• **What to produce**
Each record must be printed again exactly as it appears.

[Dataset items]
Relaxed surfaces of Sc2Ni2Cd3 (Cmmm)

Miller indices refer to the conventional cell with roughly a = 3.8 Å, b = 20.7 Å, c = 3.4 Å. A slab's termination, or an adsorbate's site, needn't be the most stable one. Unless it was free, the lattice is the bulk crystal's, which may come from another functional.

A (010) slab (12 Cd, 8 Ni and 8 Sc atoms), relaxed in r2SCAN:
28
Lattice="3.3568 0 0 0 7.4431 0 0 0 35.3855" pbc="T T F"
Cd 0 0 7.873
Cd 1.678 2.158 9.05
Cd 1.678 5.285 9.05
Sc 0 0 11.058
Sc 0 3.722 11.1
Ni 1.678 1.837 11.782
Ni 1.678 5.606 11.782
Ni 1.678 0 13.326
Ni 1.678 3.722 13.308
Sc 0 1.856 14.058
Sc 0 5.587 14.058
Cd 1.678 0 15.979
Cd 1.678 3.722 15.98
Cd 0 1.85 17.693
Cd 0 5.593 17.693
Cd 1.678 0 19.406
Cd 1.678 3.722 19.405
Sc 0 1.856 21.327
Sc 0 5.587 21.327
Ni 1.678 0 22.06
Ni 1.678 3.722 22.078
Ni 1.678 1.837 23.604
Ni 1.678 5.606 23.604
Sc 0 0 24.328
Sc 0 3.722 24.286
Cd 1.678 2.158 26.336
Cd 1.678 5.285 26.336
Cd 0 0 27.513

A (010) slab (6 Cd, 4 Ni and 4 Sc atoms), relaxed in r2SCAN with the first 7 atoms held:
14
Lattice="3.3568 0 0 0 3.7215 0 0 0 33.6946" pbc="T T F"
Ni 1.678 1.861 11.813
Ni 1.678 0 13.33
Sc 0 1.861 14.078
Cd 1.678 0 16.002
Cd 0 1.861 17.693
Cd 1.678 0 19.384
Sc 0 1.861 21.308
Cd 0 0 7.564
Cd 1.678 1.861 9.106
Sc 0 0 11.096
Ni 1.678 0 22.067
Ni 1.678 1.861 23.551
Sc 0 0 24.301
Cd 1.678 1.861 26.242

• **Finished task**
Relaxed surfaces of Sc2Ni2Cd3 (Cmmm)

Miller indices refer to the conventional cell with roughly a = 3.8 Å, b = 20.7 Å, c = 3.4 Å. A slab's termination, or an adsorbate's site, needn't be the most stable one. Unless it was free, the lattice is the bulk crystal's, which may come from another functional.

A (010) slab (12 Cd, 8 Ni and 8 Sc atoms), relaxed in r2SCAN:
28
Lattice="3.3568 0 0 0 7.4431 0 0 0 35.3855" pbc="T T F"
Cd 0 0 7.873
Cd 1.678 2.158 9.05
Cd 1.678 5.285 9.05
Sc 0 0 11.058
Sc 0 3.722 11.1
Ni 1.678 1.837 11.782
Ni 1.678 5.606 11.782
Ni 1.678 0 13.326
Ni 1.678 3.722 13.308
Sc 0 1.856 14.058
Sc 0 5.587 14.058
Cd 1.678 0 15.979
Cd 1.678 3.722 15.98
Cd 0 1.85 17.693
Cd 0 5.593 17.693
Cd 1.678 0 19.406
Cd 1.678 3.722 19.405
Sc 0 1.856 21.327
Sc 0 5.587 21.327
Ni 1.678 0 22.06
Ni 1.678 3.722 22.078
Ni 1.678 1.837 23.604
Ni 1.678 5.606 23.604
Sc 0 0 24.328
Sc 0 3.722 24.286
Cd 1.678 2.158 26.336
Cd 1.678 5.285 26.336
Cd 0 0 27.513

A (010) slab (6 Cd, 4 Ni and 4 Sc atoms), relaxed in r2SCAN with the first 7 atoms held:
14
Lattice="3.3568 0 0 0 3.7215 0 0 0 33.6946" pbc="T T F"
Ni 1.678 1.861 11.813
Ni 1.678 0 13.33
Sc 0 1.861 14.078
Cd 1.678 0 16.002
Cd 0 1.861 17.693
Cd 1.678 0 19.384
Sc 0 1.861 21.308
Cd 0 0 7.564
Cd 1.678 1.861 9.106
Sc 0 0 11.096
Ni 1.678 0 22.067
Ni 1.678 1.861 23.551
Sc 0 0 24.301
Cd 1.678 1.861 26.242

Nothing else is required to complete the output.